### What is required
One part of the entries below is wanted: the lines from the one containing "energy 0.44 J/m²" through the one containing "0.489 J m⁻²". Write those out exactly and nothing else.

Collected data
Q: What does ML-r2SCAN meta-GGA give for SnHf2ThO8 (space group I-42m) (remark: without LO-TO splitting)?
A: The highest optical phonon frequency at Γ is 709 cm-1.

Q: What does ML-HSE06 hybrid DFT give for C7H5CuN5O3 (space group P-1) (remark: without LO-TO splitting)?
A: The highest optical phonon frequency at Γ is 3266 cm-1.

Q: What does ML-r2SCAN meta-GGA give for Fe2RbO3 (space group Cmcm) (remark: without LO-TO splitting)?
A: The highest optical phonon frequency at Γ is 730 cm-1.

Q: What does ML-r2SCAN+rVV10 give for rubidium tetrathiomolybdate (space group Pnma) (remark: without LO-TO splitting)?
A: The highest optical phonon frequency at Γ is 510 cm-1.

Within ML-HSE06 hybrid DFT, the (011) surface of Na2RhH5 (Pnma) (from the bulk band edges) is found to have a valence band maximum below the vacuum level of 5.17 eV. SrRu(BiO3)2 (No. 148) was studied in ML-r2SCAN meta-GGA, where its electron effective mass m* equals 5.9 mₑ.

* Li2Te3Th in Fddd, orthorhombic, (001) facet: ML-r²SCAN+rVV10 surface energy 0.41 J/m²
* Ca5Au2N4 in P4/ncc, (110) surface: ML-r2SCAN surface energy 0.77 J/m²
* Rh2SnY2 in P4/mbm, tetragonal, (301) facet: ML-r2SCAN surface energy 1.23 J/m²
* Ge3Ni in P63/mmc, hexagonal, (20-21) facet: ML-r²SCAN+rVV10 surface energy 0.90 J/m²
* CeO6Ti2 in C2/c, monoclinic, (110) facet: ML-r²SCAN+rVV10 surface energy 1.02 J/m²
* C6H12O4S in P21, monoclinic, (010) facet: ML-r²SCAN+rVV10 surface energy 0.13 J/m²
* Ba2La3Te6 in C2/m, monoclinic, (131) facet: ML-r²SCAN+rVV10 surface energy 0.44 J/m²
* H6KLuMg in P-6m2, hexagonal, (10-11) facet: ML-r²SCAN+rVV10 surface energy 0.58 J/m²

Neural-network predictions for real and hypothetical materials:

formula  space group  case  method  remark  result
2L-V₂Se  -  -  ML-r2SCAN+rVV10  this method failed a lab check  interlayer separation energy 0.489 J m⁻²
Be₃InAs₃  Pnma, #62  (001) surface  ML-r2SCAN+rVV10  -  E_vac − E_VBM 4.68 eV
AcTmCN₂O₂  P-3m1, #164  -  ML-PBE0  -  static ε_r 11.6
C30H22N6  P-1  interstitial H, in the growth that favours it most  ML-r2SCAN with HSE06 band edges  further charges may be stable  formation energy with the Fermi level at midgap 1.24 eV
MgCd2Se3  Imm2  -  ML-r2SCAN  -  static ε_r 8.6
Sr₂PtIrN₂  Pmmm, #47  -  ML-r2SCAN  -  free-carrier plasma frequency 5.16 eV
amorphous In90Al6W4 oxide  -  -  ML-r2SCAN+rVV10  a learned potential made the glass  density 6.76 g/cm^3
Cu₂CdSnTe₃Se  Cm, #8  -  ML-r2SCAN+rVV10  -  lattice contribution to the thermal conductivity at 300 K (directional average, single isotope per element, r2SCAN + BTE) 4.5 W/m·K
NbFe₂Rh₃  P-3m1, #164  (10-12) surface  ML-PBEsol  -  surface energy per unit area 2.35 J m⁻²
KCdGeP₂  P-1, #2  (001) surface  ML-r2SCAN  -  surface energy per unit area 0.32 J m⁻²
YbSi₂(11-20)/Ru(10-10) interface  -  -  ML-r2SCAN+rVV10  this method failed a lab check  work of interfacial separation 4.11 J m⁻²
P63mc CdSe(11-20) on P4mm BaTiO3(110)  -  -  ML-r2SCAN+rVV10  this method failed a lab check  work of interfacial separation 0.74 J m⁻²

### Reply to the exercise
* Ba2La3Te6 in C2/m, monoclinic, (131) facet: ML-r²SCAN+rVV10 surface energy 0.44 J/m²
* H6KLuMg in P-6m2, hexagonal, (10-11) facet: ML-r²SCAN+rVV10 surface energy 0.58 J/m²

Neural-network predictions for real and hypothetical materials:

formula  space group  case  method  remark  result
2L-V₂Se  -  -  ML-r2SCAN+rVV10  this method failed a lab check  interlayer separation energy 0.489 J m⁻²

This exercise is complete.